§ AIM OF THE EXERCISE: Below are some records. Print exactly the lines between the one holding "tetragonal Ca$_2$Rb$_2$SbP &" and the one holding "(001) facet, from", inclusive, and nothing else.

§ DATASET RECORDS:
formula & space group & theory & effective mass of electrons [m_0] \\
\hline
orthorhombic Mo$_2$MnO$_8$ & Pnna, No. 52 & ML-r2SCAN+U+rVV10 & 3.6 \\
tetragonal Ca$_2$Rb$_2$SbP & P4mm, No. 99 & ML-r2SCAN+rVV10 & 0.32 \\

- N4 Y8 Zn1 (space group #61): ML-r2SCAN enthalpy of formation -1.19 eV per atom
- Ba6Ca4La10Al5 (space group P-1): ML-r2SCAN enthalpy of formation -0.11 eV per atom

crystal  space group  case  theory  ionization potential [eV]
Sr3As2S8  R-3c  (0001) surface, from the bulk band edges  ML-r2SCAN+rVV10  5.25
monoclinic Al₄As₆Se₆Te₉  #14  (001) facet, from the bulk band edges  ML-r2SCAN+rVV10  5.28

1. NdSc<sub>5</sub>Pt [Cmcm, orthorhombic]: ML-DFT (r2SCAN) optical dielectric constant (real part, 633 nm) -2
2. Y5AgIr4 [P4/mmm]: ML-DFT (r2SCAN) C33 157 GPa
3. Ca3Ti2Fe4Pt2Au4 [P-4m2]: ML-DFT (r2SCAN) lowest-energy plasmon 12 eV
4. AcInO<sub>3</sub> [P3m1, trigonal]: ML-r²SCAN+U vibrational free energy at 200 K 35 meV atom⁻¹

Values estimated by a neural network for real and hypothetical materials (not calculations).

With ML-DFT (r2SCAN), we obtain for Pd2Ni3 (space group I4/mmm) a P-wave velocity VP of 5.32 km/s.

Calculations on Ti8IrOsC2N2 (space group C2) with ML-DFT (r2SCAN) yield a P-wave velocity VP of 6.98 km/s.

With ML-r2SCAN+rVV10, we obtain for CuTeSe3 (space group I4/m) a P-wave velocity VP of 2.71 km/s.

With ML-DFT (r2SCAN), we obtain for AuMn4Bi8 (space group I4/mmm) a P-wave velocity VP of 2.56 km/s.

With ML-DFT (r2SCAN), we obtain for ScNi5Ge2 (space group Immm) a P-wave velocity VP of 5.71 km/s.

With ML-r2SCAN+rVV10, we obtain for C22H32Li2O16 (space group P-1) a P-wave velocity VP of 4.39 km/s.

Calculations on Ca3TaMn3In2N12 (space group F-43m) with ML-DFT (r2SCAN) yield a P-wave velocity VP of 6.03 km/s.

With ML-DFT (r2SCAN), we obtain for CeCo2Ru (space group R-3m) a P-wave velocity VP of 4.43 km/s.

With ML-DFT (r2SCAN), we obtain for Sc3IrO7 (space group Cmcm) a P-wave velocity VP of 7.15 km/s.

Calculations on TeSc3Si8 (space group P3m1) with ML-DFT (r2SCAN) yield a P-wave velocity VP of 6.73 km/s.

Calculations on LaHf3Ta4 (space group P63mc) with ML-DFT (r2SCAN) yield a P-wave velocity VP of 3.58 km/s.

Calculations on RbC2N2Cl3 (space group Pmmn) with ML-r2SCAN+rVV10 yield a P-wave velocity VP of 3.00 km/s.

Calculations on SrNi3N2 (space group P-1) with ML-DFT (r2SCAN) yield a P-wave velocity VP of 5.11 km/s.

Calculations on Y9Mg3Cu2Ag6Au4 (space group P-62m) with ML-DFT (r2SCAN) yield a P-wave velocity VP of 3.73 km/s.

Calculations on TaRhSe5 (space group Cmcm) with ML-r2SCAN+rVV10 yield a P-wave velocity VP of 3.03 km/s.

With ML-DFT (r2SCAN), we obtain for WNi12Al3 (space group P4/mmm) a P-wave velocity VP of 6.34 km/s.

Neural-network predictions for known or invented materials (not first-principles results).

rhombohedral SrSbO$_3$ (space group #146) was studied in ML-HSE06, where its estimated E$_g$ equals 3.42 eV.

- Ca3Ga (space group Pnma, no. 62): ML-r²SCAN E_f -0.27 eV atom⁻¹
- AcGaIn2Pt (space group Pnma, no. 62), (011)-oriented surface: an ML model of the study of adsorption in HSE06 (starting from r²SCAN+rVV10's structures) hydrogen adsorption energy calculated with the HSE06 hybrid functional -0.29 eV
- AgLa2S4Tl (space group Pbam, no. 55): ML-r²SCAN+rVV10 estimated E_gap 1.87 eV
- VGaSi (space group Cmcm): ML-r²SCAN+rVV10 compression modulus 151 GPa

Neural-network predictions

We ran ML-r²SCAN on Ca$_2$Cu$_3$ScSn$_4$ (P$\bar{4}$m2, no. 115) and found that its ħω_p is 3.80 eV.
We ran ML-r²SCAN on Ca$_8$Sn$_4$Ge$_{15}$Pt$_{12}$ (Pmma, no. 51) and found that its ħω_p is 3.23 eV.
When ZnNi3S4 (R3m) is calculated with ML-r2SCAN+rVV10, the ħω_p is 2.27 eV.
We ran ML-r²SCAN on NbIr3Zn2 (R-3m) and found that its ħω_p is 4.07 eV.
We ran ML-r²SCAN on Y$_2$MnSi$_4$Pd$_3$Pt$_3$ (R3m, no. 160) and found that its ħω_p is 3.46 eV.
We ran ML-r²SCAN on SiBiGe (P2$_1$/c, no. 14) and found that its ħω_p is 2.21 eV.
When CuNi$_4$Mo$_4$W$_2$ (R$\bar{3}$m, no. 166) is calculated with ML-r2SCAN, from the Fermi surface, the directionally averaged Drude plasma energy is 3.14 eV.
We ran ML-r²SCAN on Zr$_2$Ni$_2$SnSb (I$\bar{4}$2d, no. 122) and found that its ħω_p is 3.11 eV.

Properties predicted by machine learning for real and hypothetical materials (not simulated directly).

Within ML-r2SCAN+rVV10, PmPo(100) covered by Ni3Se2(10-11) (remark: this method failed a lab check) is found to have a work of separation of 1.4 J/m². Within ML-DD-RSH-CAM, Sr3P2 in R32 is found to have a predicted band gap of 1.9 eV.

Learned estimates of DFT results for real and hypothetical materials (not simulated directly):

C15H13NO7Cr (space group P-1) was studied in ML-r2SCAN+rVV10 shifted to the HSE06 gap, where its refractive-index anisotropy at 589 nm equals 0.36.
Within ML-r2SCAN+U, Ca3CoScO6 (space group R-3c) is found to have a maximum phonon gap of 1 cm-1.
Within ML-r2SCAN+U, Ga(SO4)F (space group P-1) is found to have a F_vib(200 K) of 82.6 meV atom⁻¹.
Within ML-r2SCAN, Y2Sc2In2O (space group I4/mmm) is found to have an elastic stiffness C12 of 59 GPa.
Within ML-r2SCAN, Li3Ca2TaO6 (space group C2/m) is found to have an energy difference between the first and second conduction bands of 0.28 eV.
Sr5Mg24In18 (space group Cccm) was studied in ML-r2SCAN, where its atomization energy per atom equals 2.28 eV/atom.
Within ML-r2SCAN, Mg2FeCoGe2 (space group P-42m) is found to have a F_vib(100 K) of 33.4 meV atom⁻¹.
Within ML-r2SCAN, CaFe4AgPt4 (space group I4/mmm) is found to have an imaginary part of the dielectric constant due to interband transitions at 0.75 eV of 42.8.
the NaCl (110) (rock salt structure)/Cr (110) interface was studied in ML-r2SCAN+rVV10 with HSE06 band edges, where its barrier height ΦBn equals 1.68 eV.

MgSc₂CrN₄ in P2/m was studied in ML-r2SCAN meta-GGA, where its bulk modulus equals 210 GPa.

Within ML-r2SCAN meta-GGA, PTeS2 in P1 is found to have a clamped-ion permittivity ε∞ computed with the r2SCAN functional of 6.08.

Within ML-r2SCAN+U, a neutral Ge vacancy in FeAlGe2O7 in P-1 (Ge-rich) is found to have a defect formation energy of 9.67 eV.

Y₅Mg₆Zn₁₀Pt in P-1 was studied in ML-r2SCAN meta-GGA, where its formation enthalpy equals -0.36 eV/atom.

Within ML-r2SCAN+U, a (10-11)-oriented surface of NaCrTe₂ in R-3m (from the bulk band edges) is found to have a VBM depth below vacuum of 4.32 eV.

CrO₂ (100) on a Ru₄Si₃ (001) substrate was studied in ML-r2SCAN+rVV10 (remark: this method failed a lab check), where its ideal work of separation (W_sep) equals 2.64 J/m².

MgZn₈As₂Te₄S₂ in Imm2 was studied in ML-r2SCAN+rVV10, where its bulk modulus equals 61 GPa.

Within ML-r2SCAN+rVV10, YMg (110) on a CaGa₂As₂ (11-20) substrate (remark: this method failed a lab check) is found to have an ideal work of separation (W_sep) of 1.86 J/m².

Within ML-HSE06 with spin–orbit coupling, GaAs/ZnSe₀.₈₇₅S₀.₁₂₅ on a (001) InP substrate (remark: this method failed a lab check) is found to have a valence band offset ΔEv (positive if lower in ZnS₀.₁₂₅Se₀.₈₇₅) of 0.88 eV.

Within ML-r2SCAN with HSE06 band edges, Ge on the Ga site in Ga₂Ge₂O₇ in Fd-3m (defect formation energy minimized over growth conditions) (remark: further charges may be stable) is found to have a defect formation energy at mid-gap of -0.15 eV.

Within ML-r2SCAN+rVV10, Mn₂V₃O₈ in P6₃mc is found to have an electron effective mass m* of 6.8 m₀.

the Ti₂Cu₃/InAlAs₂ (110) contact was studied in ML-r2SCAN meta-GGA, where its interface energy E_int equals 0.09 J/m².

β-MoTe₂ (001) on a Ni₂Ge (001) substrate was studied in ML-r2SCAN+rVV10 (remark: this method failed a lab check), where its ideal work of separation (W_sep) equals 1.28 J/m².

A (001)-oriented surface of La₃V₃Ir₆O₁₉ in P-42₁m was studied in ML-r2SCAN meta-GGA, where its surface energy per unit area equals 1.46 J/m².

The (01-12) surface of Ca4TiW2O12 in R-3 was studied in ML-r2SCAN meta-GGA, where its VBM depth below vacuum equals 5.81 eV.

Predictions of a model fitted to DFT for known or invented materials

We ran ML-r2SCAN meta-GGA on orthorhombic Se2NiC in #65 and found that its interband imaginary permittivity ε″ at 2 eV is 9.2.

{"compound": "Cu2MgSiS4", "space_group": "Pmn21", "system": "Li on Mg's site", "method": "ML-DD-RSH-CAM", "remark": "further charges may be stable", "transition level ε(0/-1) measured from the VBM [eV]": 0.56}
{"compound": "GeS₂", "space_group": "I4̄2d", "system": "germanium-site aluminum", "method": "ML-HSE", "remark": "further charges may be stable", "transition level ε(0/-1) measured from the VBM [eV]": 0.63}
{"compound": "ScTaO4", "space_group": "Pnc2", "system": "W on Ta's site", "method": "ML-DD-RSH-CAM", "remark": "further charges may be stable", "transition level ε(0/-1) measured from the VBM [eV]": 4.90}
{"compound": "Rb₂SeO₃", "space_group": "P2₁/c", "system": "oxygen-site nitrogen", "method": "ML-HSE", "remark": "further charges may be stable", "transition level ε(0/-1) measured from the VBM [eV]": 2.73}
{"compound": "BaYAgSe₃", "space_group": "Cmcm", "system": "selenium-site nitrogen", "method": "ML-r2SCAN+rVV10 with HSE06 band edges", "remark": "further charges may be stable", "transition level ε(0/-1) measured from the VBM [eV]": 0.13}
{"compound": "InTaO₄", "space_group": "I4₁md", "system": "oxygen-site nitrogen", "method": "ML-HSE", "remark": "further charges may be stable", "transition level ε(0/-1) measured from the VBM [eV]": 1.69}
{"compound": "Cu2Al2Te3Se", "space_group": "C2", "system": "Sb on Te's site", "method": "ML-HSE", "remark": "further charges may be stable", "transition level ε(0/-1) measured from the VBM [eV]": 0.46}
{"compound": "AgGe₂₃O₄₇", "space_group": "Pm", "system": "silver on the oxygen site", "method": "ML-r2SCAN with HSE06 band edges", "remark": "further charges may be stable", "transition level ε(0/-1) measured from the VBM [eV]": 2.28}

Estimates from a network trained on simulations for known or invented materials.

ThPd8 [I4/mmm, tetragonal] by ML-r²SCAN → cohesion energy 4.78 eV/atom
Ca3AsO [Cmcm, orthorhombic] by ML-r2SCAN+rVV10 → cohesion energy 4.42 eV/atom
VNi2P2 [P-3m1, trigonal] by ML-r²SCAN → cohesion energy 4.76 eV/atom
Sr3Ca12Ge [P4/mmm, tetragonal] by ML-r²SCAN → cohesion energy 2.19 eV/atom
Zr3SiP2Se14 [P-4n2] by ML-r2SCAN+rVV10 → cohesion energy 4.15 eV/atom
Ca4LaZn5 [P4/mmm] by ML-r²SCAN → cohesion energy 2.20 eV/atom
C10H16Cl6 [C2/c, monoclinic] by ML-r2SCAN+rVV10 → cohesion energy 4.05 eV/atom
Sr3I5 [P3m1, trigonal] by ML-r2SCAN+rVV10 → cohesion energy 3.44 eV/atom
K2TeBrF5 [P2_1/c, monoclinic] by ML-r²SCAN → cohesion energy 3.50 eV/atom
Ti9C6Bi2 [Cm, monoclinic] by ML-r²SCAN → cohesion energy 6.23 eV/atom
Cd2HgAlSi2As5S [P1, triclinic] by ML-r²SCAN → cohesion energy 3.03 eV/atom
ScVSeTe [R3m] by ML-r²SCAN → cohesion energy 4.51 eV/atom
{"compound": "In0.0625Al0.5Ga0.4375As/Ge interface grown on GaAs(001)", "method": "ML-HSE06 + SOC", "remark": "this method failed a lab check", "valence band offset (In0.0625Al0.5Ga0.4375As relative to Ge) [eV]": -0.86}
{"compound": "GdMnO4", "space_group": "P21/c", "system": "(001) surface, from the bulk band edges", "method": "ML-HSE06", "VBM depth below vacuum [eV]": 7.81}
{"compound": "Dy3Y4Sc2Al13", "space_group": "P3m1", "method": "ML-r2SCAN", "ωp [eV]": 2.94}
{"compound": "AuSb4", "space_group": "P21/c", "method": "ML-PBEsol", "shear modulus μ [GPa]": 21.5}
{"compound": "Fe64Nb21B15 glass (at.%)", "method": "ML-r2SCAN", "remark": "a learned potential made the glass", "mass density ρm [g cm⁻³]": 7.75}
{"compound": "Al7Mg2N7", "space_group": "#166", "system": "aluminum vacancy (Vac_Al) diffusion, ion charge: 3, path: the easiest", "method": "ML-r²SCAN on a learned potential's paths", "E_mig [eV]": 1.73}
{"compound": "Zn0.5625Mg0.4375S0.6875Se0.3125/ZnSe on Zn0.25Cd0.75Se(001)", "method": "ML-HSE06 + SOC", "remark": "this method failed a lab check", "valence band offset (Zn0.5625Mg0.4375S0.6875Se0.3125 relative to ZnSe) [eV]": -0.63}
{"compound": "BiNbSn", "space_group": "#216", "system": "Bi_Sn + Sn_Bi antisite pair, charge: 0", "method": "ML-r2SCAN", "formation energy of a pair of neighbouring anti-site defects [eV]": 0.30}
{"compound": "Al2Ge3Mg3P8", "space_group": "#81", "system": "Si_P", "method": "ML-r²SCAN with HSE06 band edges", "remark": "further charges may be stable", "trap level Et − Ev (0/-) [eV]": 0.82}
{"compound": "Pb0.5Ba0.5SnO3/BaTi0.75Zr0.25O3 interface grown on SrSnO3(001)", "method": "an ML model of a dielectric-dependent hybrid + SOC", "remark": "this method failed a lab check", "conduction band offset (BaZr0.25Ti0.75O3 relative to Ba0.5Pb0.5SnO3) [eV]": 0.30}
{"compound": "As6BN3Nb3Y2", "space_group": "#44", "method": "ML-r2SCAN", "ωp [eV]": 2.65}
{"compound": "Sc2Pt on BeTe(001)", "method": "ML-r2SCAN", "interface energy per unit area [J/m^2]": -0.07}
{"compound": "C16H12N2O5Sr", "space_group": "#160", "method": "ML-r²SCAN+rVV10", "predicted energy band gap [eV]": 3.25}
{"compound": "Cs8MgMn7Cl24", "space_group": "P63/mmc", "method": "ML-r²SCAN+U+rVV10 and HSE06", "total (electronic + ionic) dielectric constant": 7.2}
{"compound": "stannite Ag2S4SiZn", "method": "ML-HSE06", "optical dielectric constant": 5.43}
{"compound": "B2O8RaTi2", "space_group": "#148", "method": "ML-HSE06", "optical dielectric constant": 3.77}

§ SOLUTION TO THIS TASK:
tetragonal Ca$_2$Rb$_2$SbP & P4mm, No. 99 & ML-r2SCAN+rVV10 & 0.32 \\

- N4 Y8 Zn1 (space group #61): ML-r2SCAN enthalpy of formation -1.19 eV per atom
- Ba6Ca4La10Al5 (space group P-1): ML-r2SCAN enthalpy of formation -0.11 eV per atom

crystal  space group  case  theory  ionization potential [eV]
Sr3As2S8  R-3c  (0001) surface, from the bulk band edges  ML-r2SCAN+rVV10  5.25
monoclinic Al₄As₆Se₆Te₉  #14  (001) facet, from the bulk band edges  ML-r2SCAN+rVV10  5.28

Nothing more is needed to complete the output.